> [What you have to do]: Please reproduce each of the entries below exactly as they appear.

> [Data listing]:
monoclinic BaPd2Sn2 (C2/m), +1.6% uniaxial strain along [100] by r2SCAN → softest optical mode frequency at q = 0 (negative if unstable) 52.08 1/cm
tetragonal ordered GaAs0.2Sb0.8 (I-4m2) by PBEsol → softest optical mode frequency at q = 0 (negative if unstable) 44.73 1/cm, directionally averaged lattice thermal conductivity κL at room temperature 18.39 W/m-K, lattice contribution to the thermal conductivity normal to the c axis at room temperature 20.19 W/m-K, isotropic average of the lattice thermal conductivity tensor at room temperature in the absence of isotopic disorder 18.72 W/m-K
orthorhombic TiGeO4 (Cmmm), +1.5% uniaxial strain along [001] by r2SCAN → softest optical mode frequency at q = 0 (negative if unstable) 131.7 1/cm, directionally averaged lattice thermal conductivity κL at room temperature 20.62 W/m-K, isotropic average of the lattice thermal conductivity tensor at room temperature in the absence of isotopic disorder 20.96 W/m-K
orthorhombic NbMo2Al (Ama2) by PBEsol → softest optical mode frequency at q = 0 (negative if unstable) 152.4 1/cm, EPC constant λ 0.651, electronic mean free path ℓ at room temperature 2.269 nm
NbW2TiC4 (Cmm2) by PET-OMat-S (machine-learned potential) → softest optical mode frequency at q = 0 (negative if unstable) 165.8 1/cm
rock-salt yttrium mononitride (Fm-3m), +1% biaxial strain in the (001) plane by PBEsol → softest optical mode frequency at q = 0 (negative if unstable) 148.8 1/cm
trigonal Ga2NAs (P3m1), +1.5% biaxial strain in the (11-20) plane by PBEsol → softest optical mode frequency at q = 0 (negative if unstable) 48.12 1/cm
tetragonal MgCoGe (P4/nmm), -0.75% biaxial strain in the (001) plane by PBEsol → softest optical mode frequency at q = 0 (negative if unstable) 142.7 1/cm
Hg4SSe2Te (P-4m2) by PBEsol → softest optical mode frequency at q = 0 (negative if unstable) 14.26 1/cm, isotropic average of the lattice thermal conductivity tensor at room temperature in the absence of isotopic disorder 0.751 W/m-K
tetragonal MgAg2SnTe4 (I-4), -2.4% uniaxial strain along [100] by HSE06 → softest optical mode frequency at q = 0 (negative if unstable) 30.70 1/cm
orthorhombic nitrogen (C222_1), at 3 GPa by vdW-DF3-opt1 → softest optical mode frequency at q = 0 (negative if unstable) 57.48 1/cm
trigonal Ba3Au2Zn2As4 (P-3m1) by r2SCAN (remark: doubtful: differences from other cells or methods may come from unequal k-meshes, smearings or other settings) → softest optical mode frequency at q = 0 (negative if unstable) 34.43 1/cm
rhombohedral cadmium cyanamide (R-3m), +3.6% shear strain between [11-20] and [1-100] by PBEsol → softest optical mode frequency at q = 0 (negative if unstable) 182.2 1/cm, average high-frequency dielectric constant 4.566, direction-averaged n(0) 2.137
tetragonal Mo2IrRh (P4/mmm) by HSE06 → softest optical mode frequency at q = 0 (negative if unstable) 119.4 1/cm
rhombohedral Hf2Ta3Pt (R-3m), on the lattice of Hf2V3Pt by r2SCAN → softest optical mode frequency at q = 0 (negative if unstable) 101.5 1/cm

> [Result below]:
monoclinic BaPd2Sn2 (C2/m), +1.6% uniaxial strain along [100] by r2SCAN → softest optical mode frequency at q = 0 (negative if unstable) 52.08 1/cm
tetragonal ordered GaAs0.2Sb0.8 (I-4m2) by PBEsol → softest optical mode frequency at q = 0 (negative if unstable) 44.73 1/cm, directionally averaged lattice thermal conductivity κL at room temperature 18.39 W/m-K, lattice contribution to the thermal conductivity normal to the c axis at room temperature 20.19 W/m-K, isotropic average of the lattice thermal conductivity tensor at room temperature in the absence of isotopic disorder 18.72 W/m-K
orthorhombic TiGeO4 (Cmmm), +1.5% uniaxial strain along [001] by r2SCAN → softest optical mode frequency at q = 0 (negative if unstable) 131.7 1/cm, directionally averaged lattice thermal conductivity κL at room temperature 20.62 W/m-K, isotropic average of the lattice thermal conductivity tensor at room temperature in the absence of isotopic disorder 20.96 W/m-K
orthorhombic NbMo2Al (Ama2) by PBEsol → softest optical mode frequency at q = 0 (negative if unstable) 152.4 1/cm, EPC constant λ 0.651, electronic mean free path ℓ at room temperature 2.269 nm
NbW2TiC4 (Cmm2) by PET-OMat-S (machine-learned potential) → softest optical mode frequency at q = 0 (negative if unstable) 165.8 1/cm
rock-salt yttrium mononitride (Fm-3m), +1% biaxial strain in the (001) plane by PBEsol → softest optical mode frequency at q = 0 (negative if unstable) 148.8 1/cm
trigonal Ga2NAs (P3m1), +1.5% biaxial strain in the (11-20) plane by PBEsol → softest optical mode frequency at q = 0 (negative if unstable) 48.12 1/cm
tetragonal MgCoGe (P4/nmm), -0.75% biaxial strain in the (001) plane by PBEsol → softest optical mode frequency at q = 0 (negative if unstable) 142.7 1/cm
Hg4SSe2Te (P-4m2) by PBEsol → softest optical mode frequency at q = 0 (negative if unstable) 14.26 1/cm, isotropic average of the lattice thermal conductivity tensor at room temperature in the absence of isotopic disorder 0.751 W/m-K
tetragonal MgAg2SnTe4 (I-4), -2.4% uniaxial strain along [100] by HSE06 → softest optical mode frequency at q = 0 (negative if unstable) 30.70 1/cm
orthorhombic nitrogen (C222_1), at 3 GPa by vdW-DF3-opt1 → softest optical mode frequency at q = 0 (negative if unstable) 57.48 1/cm
trigonal Ba3Au2Zn2As4 (P-3m1) by r2SCAN (remark: doubtful: differences from other cells or methods may come from unequal k-meshes, smearings or other settings) → softest optical mode frequency at q = 0 (negative if unstable) 34.43 1/cm
rhombohedral cadmium cyanamide (R-3m), +3.6% shear strain between [11-20] and [1-100] by PBEsol → softest optical mode frequency at q = 0 (negative if unstable) 182.2 1/cm, average high-frequency dielectric constant 4.566, direction-averaged n(0) 2.137
tetragonal Mo2IrRh (P4/mmm) by HSE06 → softest optical mode frequency at q = 0 (negative if unstable) 119.4 1/cm
rhombohedral Hf2Ta3Pt (R-3m), on the lattice of Hf2V3Pt by r2SCAN → softest optical mode frequency at q = 0 (negative if unstable) 101.5 1/cm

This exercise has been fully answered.